### [PROBLEM DESCRIPTION]
From the entries below, pull out each line where "structures" appears.

BEGIN

Relaxed structures from a DFT study of the gas-phase ligand exchange HfF4 + BH3 → HfHF3 + BH2F

They can include metastable forms and fragments. Learned potentials proposed many of the starting structures.

An intermediate (1 B, 4 F, 3 H and 1 Hf atoms, singlet), relaxed in ωB97X-D3(BJ):
9
pbc="F F F"
Hf 0.128 -0.709 0.745
F 1.344 -1.928 -0.058
F -1.387 -1.761 1.196
F 0.997 -0.135 2.332
F -0.939 1.123 0.373
B -0.192 0.947 -0.952
H -0.389 1.798 -1.758
H 0.995 0.86 -0.571
H -0.557 -0.194 -1.307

END

### [TASK ANSWER]
Relaxed structures from a DFT study of the gas-phase ligand exchange HfF4 + BH3 → HfHF3 + BH2F
They can include metastable forms and fragments. Learned potentials proposed many of the starting structures.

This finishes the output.